In the records below, the line with "Machine-learning estimates, not calculations" opens the range and the line with "At the ML-DFT-r2SCAN level, vacancy-assisted" closes it; print that range exactly and nothing else.

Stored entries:
• • • •

Estimates for ideal, clean interfaces

Task: estimate the ML-predicted r2SCAN+rVV10 result for the LiF (100)/Bi2Al4O9 (001) interface.
Answer: work per unit area to separate the interface into two free surfaces 0.26 J/m2

Q: What does ML-predicted r2SCAN+rVV10 give for P6/mmm YSi2(10-11) on P21 HfZrO4(001) [ferroelectric hafnia (100)] (remark: this method failed a lab check: work of separation)?
A: The work per unit area to separate the interface into two free surfaces is 1.14 J/m2.

Q: What does ML-predicted r2SCAN+rVV10 give for P4/mmm FePt(001) on I4/mmm MoSi2(110)?
A: The work per unit area to separate the interface into two free surfaces is 4.43 J/m2.

Task: estimate the ML-predicted r2SCAN+rVV10 result for the WN (10-12)/InTe (110) interface.
Answer: work per unit area to separate the interface into two free surfaces 2.29 J/m2

Task: estimate the ML-predicted r2SCAN+rVV10 result for the NdZn (111)/Y2BiO2 (101) interface.
Answer: work per unit area to separate the interface into two free surfaces 1.66 J/m2

Q: What does ML-predicted r2SCAN+rVV10 give for the TaIrTe4 (001)/Cu3AsS4 (010) interface (remark: this method failed a lab check: work of separation)?
A: The work per unit area to separate the interface into two free surfaces is 0.44 J/m2.

Q: What does ML-predicted r2SCAN+rVV10 give for the Ag (100)/Sb2Te2Se (0001) interface (remark: this method failed a lab check: work of separation)?
A: The work per unit area to separate the interface into two free surfaces is 0.77 J/m2.

Q: What does ML-predicted r2SCAN+rVV10 give for the VFeSb (110)/YNiBi (110) interface?
A: The work per unit area to separate the interface into two free surfaces is 2.12 J/m2.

Machine-learning estimates, not calculations

According to ML-predicted DFT-r2SCAN, interstitial Mn (Mn$_{i}$) diffusion in rutile GeO$_2$ (q = +2) has a migration barrier of 0.59 eV.
At the ML-predicted DFT-r2SCAN level, Cr migration by the interstitial mechanism in SiGe (space group F-43m) (ordered zinc-blende, charge +3) shows a migration barrier of 1.26 eV.
At the ML-DFT-r2SCAN level, interstitial Si (Si$_{i}$) diffusion in diamond-cubic Ge (q = +2) shows a migration barrier of 1.04 eV.
According to ML-estimated DFT-r2SCAN, interstitial Ta (Ta$_{i}$) diffusion in zincblende ZnS (q = +1) has a migration barrier of 1.25 eV.
At the ML-DFT-r2SCAN level, vacancy-assisted diffusion of substitutional vanadium on Si sites in 4H-SiC (q = -1) shows a migration barrier of 4.47 eV.
At the ML-DFT-r2SCAN level, interstitial Au (Au$_{i}$) diffusion in zincblende CdTe (q = +1) shows a migration barrier of 0.53 eV.
At the ML-predicted DFT-r2SCAN level, vacancy-assisted diffusion of substitutional Ge on Zn sites in wurtzite ZnO (q = 0) shows a migration barrier of 1.72 eV.
At the ML-DFT-HSE06 level, C migration by the interstitial mechanism in La2O3 (space group P-3m1) (hexagonal, charge 0) shows a migration barrier of 1.67 eV.
According to ML-predicted DFT-r2SCAN, interstitial Sn (Sn$_{i}$) diffusion in tetragonal ZrO$_2$ (q = +4) has a migration barrier of 2.7 eV.
According to surrogate DFT-r2SCAN, interstitial Sb (Sb$_{i}$) diffusion in zincblende ZnSe (q = 0) has a migration barrier of 0.6 eV.
According to ML-predicted DFT-r2SCAN, interstitial Cu (Cu$_{i}$) diffusion in polar orthorhombic HfO$_2$ (q = 0) has a migration barrier of 1.18 eV.
At the surrogate DFT-r2SCAN level, vacancy-assisted diffusion of substitutional Sc on Ni sites in fcc Ni shows a migration barrier of 1.36 eV.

• • • •

Answer
Machine-learning estimates, not calculations

According to ML-predicted DFT-r2SCAN, interstitial Mn (Mn$_{i}$) diffusion in rutile GeO$_2$ (q = +2) has a migration barrier of 0.59 eV.
At the ML-predicted DFT-r2SCAN level, Cr migration by the interstitial mechanism in SiGe (space group F-43m) (ordered zinc-blende, charge +3) shows a migration barrier of 1.26 eV.
At the ML-DFT-r2SCAN level, interstitial Si (Si$_{i}$) diffusion in diamond-cubic Ge (q = +2) shows a migration barrier of 1.04 eV.
According to ML-estimated DFT-r2SCAN, interstitial Ta (Ta$_{i}$) diffusion in zincblende ZnS (q = +1) has a migration barrier of 1.25 eV.
At the ML-DFT-r2SCAN level, vacancy-assisted diffusion of substitutional vanadium on Si sites in 4H-SiC (q = -1) shows a migration barrier of 4.47 eV.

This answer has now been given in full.